**THE PROBLEM**
Transcribe the entries below exactly as they appear.

**DATA TO PROCESS**
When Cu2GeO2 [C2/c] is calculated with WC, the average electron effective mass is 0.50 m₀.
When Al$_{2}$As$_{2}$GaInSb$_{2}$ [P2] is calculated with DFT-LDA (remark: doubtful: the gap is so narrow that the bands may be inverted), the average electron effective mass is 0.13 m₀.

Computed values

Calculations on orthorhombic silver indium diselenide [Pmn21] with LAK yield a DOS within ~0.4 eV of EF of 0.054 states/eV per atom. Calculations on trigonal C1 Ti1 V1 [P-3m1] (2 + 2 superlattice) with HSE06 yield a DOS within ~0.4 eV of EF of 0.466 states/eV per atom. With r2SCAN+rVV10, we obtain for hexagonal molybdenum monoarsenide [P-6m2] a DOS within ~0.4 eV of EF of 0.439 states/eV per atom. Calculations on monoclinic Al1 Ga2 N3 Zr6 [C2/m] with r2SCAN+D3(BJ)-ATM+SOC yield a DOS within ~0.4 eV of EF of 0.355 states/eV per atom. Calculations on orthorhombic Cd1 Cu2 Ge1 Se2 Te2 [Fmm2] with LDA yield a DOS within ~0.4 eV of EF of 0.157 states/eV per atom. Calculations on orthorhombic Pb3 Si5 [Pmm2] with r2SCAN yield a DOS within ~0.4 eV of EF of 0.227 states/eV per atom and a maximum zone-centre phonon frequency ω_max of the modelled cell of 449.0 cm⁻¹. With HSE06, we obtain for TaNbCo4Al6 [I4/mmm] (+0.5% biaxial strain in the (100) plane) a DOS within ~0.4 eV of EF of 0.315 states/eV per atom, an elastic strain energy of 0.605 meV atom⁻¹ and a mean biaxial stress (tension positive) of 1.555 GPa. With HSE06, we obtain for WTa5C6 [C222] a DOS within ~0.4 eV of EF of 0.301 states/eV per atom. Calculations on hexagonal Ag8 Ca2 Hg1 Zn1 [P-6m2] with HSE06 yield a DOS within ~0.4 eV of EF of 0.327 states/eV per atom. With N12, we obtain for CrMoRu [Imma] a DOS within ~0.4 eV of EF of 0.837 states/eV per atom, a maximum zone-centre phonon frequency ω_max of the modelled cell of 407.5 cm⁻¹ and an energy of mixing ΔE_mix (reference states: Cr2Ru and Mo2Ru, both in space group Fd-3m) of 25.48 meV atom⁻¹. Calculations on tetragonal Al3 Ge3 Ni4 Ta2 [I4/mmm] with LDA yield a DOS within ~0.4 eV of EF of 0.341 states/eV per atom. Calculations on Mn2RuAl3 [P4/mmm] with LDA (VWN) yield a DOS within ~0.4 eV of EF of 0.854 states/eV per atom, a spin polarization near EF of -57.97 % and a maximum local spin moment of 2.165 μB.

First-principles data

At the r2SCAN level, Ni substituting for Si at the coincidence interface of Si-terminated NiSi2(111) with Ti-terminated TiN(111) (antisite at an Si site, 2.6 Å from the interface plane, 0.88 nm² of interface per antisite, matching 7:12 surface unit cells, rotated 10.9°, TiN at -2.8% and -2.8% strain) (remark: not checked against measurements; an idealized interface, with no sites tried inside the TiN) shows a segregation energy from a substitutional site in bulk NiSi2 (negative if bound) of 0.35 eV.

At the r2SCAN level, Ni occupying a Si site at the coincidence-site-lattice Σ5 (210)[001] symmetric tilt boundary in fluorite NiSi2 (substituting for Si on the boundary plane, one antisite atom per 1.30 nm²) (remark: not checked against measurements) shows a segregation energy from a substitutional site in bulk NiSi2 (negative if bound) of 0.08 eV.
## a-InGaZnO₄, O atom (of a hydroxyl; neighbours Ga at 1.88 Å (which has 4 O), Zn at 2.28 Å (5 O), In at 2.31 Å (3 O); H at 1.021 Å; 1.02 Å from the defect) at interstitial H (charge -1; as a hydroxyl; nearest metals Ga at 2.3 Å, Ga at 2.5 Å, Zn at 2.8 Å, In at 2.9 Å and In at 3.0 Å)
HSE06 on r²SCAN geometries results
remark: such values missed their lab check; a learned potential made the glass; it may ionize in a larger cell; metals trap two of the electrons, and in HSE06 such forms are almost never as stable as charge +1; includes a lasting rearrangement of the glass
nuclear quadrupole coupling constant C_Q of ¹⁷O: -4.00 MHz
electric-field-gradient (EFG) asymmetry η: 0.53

**TASK ANSWER**
When Cu2GeO2 [C2/c] is calculated with WC, the average electron effective mass is 0.50 m₀.
When Al$_{2}$As$_{2}$GaInSb$_{2}$ [P2] is calculated with DFT-LDA (remark: doubtful: the gap is so narrow that the bands may be inverted), the average electron effective mass is 0.13 m₀.

Computed values

Calculations on orthorhombic silver indium diselenide [Pmn21] with LAK yield a DOS within ~0.4 eV of EF of 0.054 states/eV per atom. Calculations on trigonal C1 Ti1 V1 [P-3m1] (2 + 2 superlattice) with HSE06 yield a DOS within ~0.4 eV of EF of 0.466 states/eV per atom. With r2SCAN+rVV10, we obtain for hexagonal molybdenum monoarsenide [P-6m2] a DOS within ~0.4 eV of EF of 0.439 states/eV per atom. Calculations on monoclinic Al1 Ga2 N3 Zr6 [C2/m] with r2SCAN+D3(BJ)-ATM+SOC yield a DOS within ~0.4 eV of EF of 0.355 states/eV per atom. Calculations on orthorhombic Cd1 Cu2 Ge1 Se2 Te2 [Fmm2] with LDA yield a DOS within ~0.4 eV of EF of 0.157 states/eV per atom. Calculations on orthorhombic Pb3 Si5 [Pmm2] with r2SCAN yield a DOS within ~0.4 eV of EF of 0.227 states/eV per atom and a maximum zone-centre phonon frequency ω_max of the modelled cell of 449.0 cm⁻¹. With HSE06, we obtain for TaNbCo4Al6 [I4/mmm] (+0.5% biaxial strain in the (100) plane) a DOS within ~0.4 eV of EF of 0.315 states/eV per atom, an elastic strain energy of 0.605 meV atom⁻¹ and a mean biaxial stress (tension positive) of 1.555 GPa. With HSE06, we obtain for WTa5C6 [C222] a DOS within ~0.4 eV of EF of 0.301 states/eV per atom. Calculations on hexagonal Ag8 Ca2 Hg1 Zn1 [P-6m2] with HSE06 yield a DOS within ~0.4 eV of EF of 0.327 states/eV per atom. With N12, we obtain for CrMoRu [Imma] a DOS within ~0.4 eV of EF of 0.837 states/eV per atom, a maximum zone-centre phonon frequency ω_max of the modelled cell of 407.5 cm⁻¹ and an energy of mixing ΔE_mix (reference states: Cr2Ru and Mo2Ru, both in space group Fd-3m) of 25.48 meV atom⁻¹. Calculations on tetragonal Al3 Ge3 Ni4 Ta2 [I4/mmm] with LDA yield a DOS within ~0.4 eV of EF of 0.341 states/eV per atom. Calculations on Mn2RuAl3 [P4/mmm] with LDA (VWN) yield a DOS within ~0.4 eV of EF of 0.854 states/eV per atom, a spin polarization near EF of -57.97 % and a maximum local spin moment of 2.165 μB.

First-principles data

At the r2SCAN level, Ni substituting for Si at the coincidence interface of Si-terminated NiSi2(111) with Ti-terminated TiN(111) (antisite at an Si site, 2.6 Å from the interface plane, 0.88 nm² of interface per antisite, matching 7:12 surface unit cells, rotated 10.9°, TiN at -2.8% and -2.8% strain) (remark: not checked against measurements; an idealized interface, with no sites tried inside the TiN) shows a segregation energy from a substitutional site in bulk NiSi2 (negative if bound) of 0.35 eV.

At the r2SCAN level, Ni occupying a Si site at the coincidence-site-lattice Σ5 (210)[001] symmetric tilt boundary in fluorite NiSi2 (substituting for Si on the boundary plane, one antisite atom per 1.30 nm²) (remark: not checked against measurements) shows a segregation energy from a substitutional site in bulk NiSi2 (negative if bound) of 0.08 eV.
## a-InGaZnO₄, O atom (of a hydroxyl; neighbours Ga at 1.88 Å (which has 4 O), Zn at 2.28 Å (5 O), In at 2.31 Å (3 O); H at 1.021 Å; 1.02 Å from the defect) at interstitial H (charge -1; as a hydroxyl; nearest metals Ga at 2.3 Å, Ga at 2.5 Å, Zn at 2.8 Å, In at 2.9 Å and In at 3.0 Å)
HSE06 on r²SCAN geometries results
remark: such values missed their lab check; a learned potential made the glass; it may ionize in a larger cell; metals trap two of the electrons, and in HSE06 such forms are almost never as stable as charge +1; includes a lasting rearrangement of the glass
nuclear quadrupole coupling constant C_Q of ¹⁷O: -4.00 MHz
electric-field-gradient (EFG) asymmetry η: 0.53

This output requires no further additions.